## [Task requirements]
Check each line of the material that follows, and copy those holding the string "PBEsol".

## [Source information]
★ ★ ★ ★
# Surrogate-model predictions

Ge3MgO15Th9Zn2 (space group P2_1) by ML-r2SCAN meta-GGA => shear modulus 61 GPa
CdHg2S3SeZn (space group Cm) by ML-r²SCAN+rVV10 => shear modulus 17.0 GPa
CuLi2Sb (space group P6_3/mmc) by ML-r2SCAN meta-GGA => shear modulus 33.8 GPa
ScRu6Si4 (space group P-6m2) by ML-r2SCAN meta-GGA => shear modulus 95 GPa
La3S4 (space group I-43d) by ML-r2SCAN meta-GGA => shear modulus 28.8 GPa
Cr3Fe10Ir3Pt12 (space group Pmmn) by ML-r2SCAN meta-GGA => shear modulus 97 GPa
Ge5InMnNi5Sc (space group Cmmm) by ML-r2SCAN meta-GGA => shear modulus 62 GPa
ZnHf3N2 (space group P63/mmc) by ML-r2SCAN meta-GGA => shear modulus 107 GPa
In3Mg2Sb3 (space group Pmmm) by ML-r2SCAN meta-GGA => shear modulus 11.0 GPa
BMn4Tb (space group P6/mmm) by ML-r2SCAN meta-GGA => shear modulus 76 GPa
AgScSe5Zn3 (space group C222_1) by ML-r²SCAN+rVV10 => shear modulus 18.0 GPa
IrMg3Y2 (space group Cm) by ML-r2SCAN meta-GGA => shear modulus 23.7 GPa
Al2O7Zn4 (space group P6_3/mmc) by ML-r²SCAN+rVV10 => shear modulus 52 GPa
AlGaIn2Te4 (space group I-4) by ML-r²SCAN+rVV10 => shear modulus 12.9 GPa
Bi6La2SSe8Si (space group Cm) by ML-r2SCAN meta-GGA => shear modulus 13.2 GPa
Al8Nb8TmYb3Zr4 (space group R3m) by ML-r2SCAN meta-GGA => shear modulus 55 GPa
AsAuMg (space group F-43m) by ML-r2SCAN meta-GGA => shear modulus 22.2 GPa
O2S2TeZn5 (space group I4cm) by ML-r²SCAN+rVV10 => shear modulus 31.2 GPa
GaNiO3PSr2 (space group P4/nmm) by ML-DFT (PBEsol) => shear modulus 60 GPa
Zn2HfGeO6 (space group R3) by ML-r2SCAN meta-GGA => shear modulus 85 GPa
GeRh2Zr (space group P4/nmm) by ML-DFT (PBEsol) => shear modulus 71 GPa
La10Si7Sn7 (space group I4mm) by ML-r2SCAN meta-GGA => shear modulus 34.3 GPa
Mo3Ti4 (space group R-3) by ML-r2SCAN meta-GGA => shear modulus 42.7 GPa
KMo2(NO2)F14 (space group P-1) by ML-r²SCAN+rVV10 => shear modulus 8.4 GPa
★ ★ ★ ★
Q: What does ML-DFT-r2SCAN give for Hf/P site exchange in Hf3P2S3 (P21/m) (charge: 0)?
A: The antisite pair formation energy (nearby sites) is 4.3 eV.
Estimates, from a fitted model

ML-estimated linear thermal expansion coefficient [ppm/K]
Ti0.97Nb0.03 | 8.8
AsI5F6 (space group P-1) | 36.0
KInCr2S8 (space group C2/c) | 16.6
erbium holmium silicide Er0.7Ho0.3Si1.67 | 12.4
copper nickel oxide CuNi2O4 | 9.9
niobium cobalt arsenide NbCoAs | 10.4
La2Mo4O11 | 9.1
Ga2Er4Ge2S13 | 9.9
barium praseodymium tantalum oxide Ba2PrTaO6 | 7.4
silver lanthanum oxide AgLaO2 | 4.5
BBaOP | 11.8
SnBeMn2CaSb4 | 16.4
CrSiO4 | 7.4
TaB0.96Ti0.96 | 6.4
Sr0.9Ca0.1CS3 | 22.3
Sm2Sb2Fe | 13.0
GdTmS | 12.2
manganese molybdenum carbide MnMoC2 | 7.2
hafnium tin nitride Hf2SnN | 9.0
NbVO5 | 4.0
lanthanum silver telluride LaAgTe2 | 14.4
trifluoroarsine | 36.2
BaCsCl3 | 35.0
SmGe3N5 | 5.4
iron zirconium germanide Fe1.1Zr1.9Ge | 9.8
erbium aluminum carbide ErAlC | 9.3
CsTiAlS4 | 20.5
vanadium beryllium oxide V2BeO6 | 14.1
★ ★ ★ ★
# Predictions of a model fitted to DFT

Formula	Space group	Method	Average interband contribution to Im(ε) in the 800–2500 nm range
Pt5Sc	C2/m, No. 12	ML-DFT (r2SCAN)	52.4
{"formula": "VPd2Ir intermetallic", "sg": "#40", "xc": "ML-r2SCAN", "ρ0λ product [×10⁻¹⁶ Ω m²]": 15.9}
★ ★ ★ ★
## [Solution to the problem]
GaNiO3PSr2 (space group P4/nmm) by ML-DFT (PBEsol) => shear modulus 60 GPa
GeRh2Zr (space group P4/nmm) by ML-DFT (PBEsol) => shear modulus 71 GPa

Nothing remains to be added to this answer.